What is required:
In the entries below, count the lines holding "interface". Reply with the number only.

Information provided Block Start

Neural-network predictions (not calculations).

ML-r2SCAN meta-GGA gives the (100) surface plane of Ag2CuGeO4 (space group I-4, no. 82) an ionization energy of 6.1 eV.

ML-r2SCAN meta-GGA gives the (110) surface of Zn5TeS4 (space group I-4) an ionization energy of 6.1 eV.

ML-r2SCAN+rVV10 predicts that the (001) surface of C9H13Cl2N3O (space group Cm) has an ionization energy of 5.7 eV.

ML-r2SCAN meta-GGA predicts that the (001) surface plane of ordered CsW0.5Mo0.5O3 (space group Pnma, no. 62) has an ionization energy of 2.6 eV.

Information provided Block End
Information provided Block Start

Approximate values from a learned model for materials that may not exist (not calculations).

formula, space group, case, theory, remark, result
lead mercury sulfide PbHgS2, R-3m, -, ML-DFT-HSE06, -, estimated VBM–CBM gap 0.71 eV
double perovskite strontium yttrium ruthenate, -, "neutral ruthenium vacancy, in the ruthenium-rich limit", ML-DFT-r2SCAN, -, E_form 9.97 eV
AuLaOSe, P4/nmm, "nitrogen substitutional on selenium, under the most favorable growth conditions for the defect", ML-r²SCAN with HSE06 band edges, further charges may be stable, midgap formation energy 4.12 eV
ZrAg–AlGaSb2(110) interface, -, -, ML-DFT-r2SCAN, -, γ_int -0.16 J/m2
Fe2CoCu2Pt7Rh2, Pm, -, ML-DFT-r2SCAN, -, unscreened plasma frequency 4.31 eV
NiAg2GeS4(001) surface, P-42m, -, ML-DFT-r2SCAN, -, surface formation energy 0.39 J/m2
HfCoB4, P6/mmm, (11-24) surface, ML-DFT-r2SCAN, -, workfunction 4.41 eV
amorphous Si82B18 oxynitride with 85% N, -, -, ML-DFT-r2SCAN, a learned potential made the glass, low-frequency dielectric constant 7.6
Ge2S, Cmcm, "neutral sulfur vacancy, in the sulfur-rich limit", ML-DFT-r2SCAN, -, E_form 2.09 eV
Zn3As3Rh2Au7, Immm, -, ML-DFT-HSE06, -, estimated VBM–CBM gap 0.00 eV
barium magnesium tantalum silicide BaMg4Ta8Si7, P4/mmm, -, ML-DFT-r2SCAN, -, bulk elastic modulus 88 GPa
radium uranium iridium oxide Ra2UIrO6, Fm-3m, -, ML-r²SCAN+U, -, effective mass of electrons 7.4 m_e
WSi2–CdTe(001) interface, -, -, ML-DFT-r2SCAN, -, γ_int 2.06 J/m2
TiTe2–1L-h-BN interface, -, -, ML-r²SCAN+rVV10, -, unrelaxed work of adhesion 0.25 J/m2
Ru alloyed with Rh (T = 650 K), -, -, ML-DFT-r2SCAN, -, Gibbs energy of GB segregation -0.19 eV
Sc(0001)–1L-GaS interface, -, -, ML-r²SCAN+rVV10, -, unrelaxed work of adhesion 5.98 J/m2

Information provided Block End

Solution for this problem:
4